• DESCRIPTION OF THE TASK: Read the records below. Copy each line where the string "Pnma" occurs.

• DATA FOR THE TASK:

Ag3TaSe4 (P-43m), antisite Ta on the Ag sublattice (TaAg)
functional: ML-r2SCAN+rVV10 with HSE06 band edges
remark: further charges may be stable
(0/-1) CTL above the VBM: 2.17 eV

Sc5TiS5N3 (R3m), Mn on Sc's site
functional: ML-r2SCAN+rVV10 with HSE06 band edges
remark: further charges may be stable
(0/-1) CTL above the VBM: 0.87 eV

Ba3Ca2SnSe2O11 (P-1), N-on-O substitution (NO)
functional: ML-HSE06
remark: further charges may be stable
(0/-1) CTL above the VBM: 1.75 eV

silica (SiO2) (I-42d), N-on-O substitution (NO)
functional: ML-HSE06
remark: further charges may be stable
(0/-1) CTL above the VBM: 3.94 eV

CdSnAsP (I212121), Sb on Sn's site
functional: ML-r2SCAN+rVV10 with HSE06 band edges
remark: further charges may be stable
(0/-1) CTL above the VBM: 1.05 eV

La3TaCo2O9 (P-3m1), N-on-O substitution (NO)
functional: ML-r2SCAN with HSE06 band edges
remark: further charges may be stable
(0/-1) CTL above the VBM: 1.17 eV

germanium (Ge) (Fd-3m), substitutional Al dopant (AlGe)
functional: ML-HSE06
remark: further charges may be stable
(0/-1) CTL above the VBM: 0.03 eV

iron ditelluride (FeTe2) (Pnnm), Sb-on-Te substitution (SbTe)
functional: ML-HSE06
remark: further charges may be stable
(0/-1) CTL above the VBM: 0.10 eV

Cu2CdSnSe2S2 (Fmm2), Li on Cd's site
functional: ML-HSE06
remark: further charges may be stable
(0/-1) CTL above the VBM: 0.04 eV

Ta2HgS6 (C2/m), N-on-S substitution (NS)
functional: ML-r2SCAN+rVV10 with HSE06 band edges
remark: further charges may be stable
(0/-1) CTL above the VBM: 0.05 eV

C16H16O5S (P-1), N-on-O substitution (NO)
functional: ML-r2SCAN+rVV10 with HSE06 band edges
remark: further charges may be stable
(0/-1) CTL above the VBM: 2.68 eV

Nb3SBr7 (P3m1), Se-on-Br substitution (SeBr)
functional: ML-r2SCAN+rVV10 with HSE06 band edges
remark: further charges may be stable
(0/-1) CTL above the VBM: 0.98 eV

BaSiN2 (Cmce), C-on-N substitution (CN)
functional: ML-HSE06
remark: further charges may be stable
(0/-1) CTL above the VBM: 1.42 eV

Ca2ScSbO6 (P21/c), Zn on Sc's site
functional: ML-r2SCAN with HSE06 band edges
remark: further charges may be stable
(0/-1) CTL above the VBM: 1.32 eV

silver sulfite (Ag2SO3) (P2_1/c), Sb-on-O substitution (SbO)
functional: ML-r2SCAN with HSE06 band edges
remark: further charges may be stable
(0/-1) CTL above the VBM: 1.76 eV

CdHfO3·H2O (Amm2), antisite H on the Hf sublattice (HHf)
functional: ML-DD-RSH-CAM
remark: further charges may be stable
(0/-1) CTL above the VBM: 2.29 eV

BaCo2O4 (Pnma), N-on-O substitution (NO)
functional: ML-HSE06
remark: further charges may be stable
(0/-1) CTL above the VBM: 1.85 eV

CaZnSiO4 (Pnma), Mn-on-Ca substitution (MnCa)
functional: ML-HSE06
remark: further charges may be stable
(0/-1) CTL above the VBM: 5.12 eV

Ba2ZrO4 (I4/mmm), Co-on-Zr substitution (CoZr)
functional: ML-r2SCAN with HSE06 band edges
remark: further charges may be stable
(0/-1) CTL above the VBM: 1.71 eV

cadmium telluride (CdTe) (F-43m), antisite Cd on the Te sublattice (CdTe)
functional: ML-r2SCAN with HSE06 band edges
remark: further charges may be stable
(0/-1) CTL above the VBM: 1.53 eV

magnesium metasilicate (MgSiO3) (C2/c), Li-on-Mg substitution (LiMg)
functional: ML-HSE06
remark: further charges may be stable
(0/-1) CTL above the VBM: 0.94 eV

Cs3Sc3PaSe8 (R-3m), Cs monovacancy (VCs)
functional: ML-HSE06
remark: further charges may be stable
(0/-1) CTL above the VBM: 0.41 eV

Y2Hf2O5Se2 (I4/mmm), Fe-on-Y substitution (FeY)
functional: ML-r2SCAN with HSE06 band edges
remark: further charges may be stable
(0/-1) CTL above the VBM: 0.93 eV

Ag2GeTe2S (Cmc2_1), antisite Ag on the Te sublattice (AgTe)
functional: ML-HSE06
remark: further charges may be stable
(0/-1) CTL above the VBM: 0.41 eV

Mg3SeO2 (Fdd2), antisite O on the Mg sublattice (OMg)
functional: ML-r2SCAN+rVV10 with HSE06 band edges
remark: further charges may be stable
(0/-1) CTL above the VBM: 1.99 eV

SbPO4 (P21/m), N on O's site
functional: ML-r2SCAN+rVV10 with HSE06 band edges
remark: further charges may be stable
(0/-1) CTL above the VBM: 1.45 eV

RbSc(SO4)2 (P-3m1), N-on-O substitution (NO)
functional: ML-HSE06
remark: further charges may be stable
(0/-1) CTL above the VBM: 2.77 eV

BP (F-43m), B vacancy
functional: ML-r2SCAN with HSE06 band edges
remark: further charges may be stable
(0/-1) CTL above the VBM: 0.97 eV

BaMg3TiN4 (Cm), Al on Ti's site
functional: ML-r2SCAN with HSE06 band edges
remark: further charges may be stable
(0/-1) CTL above the VBM: 0.53 eV

Ba2PF (Fd-3m), interstitial F
functional: ML-r2SCAN with HSE06 band edges
remark: further charges may be stable
(0/-1) CTL above the VBM: 0.49 eV

Ge2ON2 (Cmc2_1), Sb-on-Ge substitution (SbGe)
functional: ML-r2SCAN with HSE06 band edges
remark: further charges may be stable
(0/-1) CTL above the VBM: 3.27 eV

• SOLUTION FOR THIS PROBLEM:
BaCo2O4 (Pnma), N-on-O substitution (NO)
CaZnSiO4 (Pnma), Mn-on-Ca substitution (MnCa)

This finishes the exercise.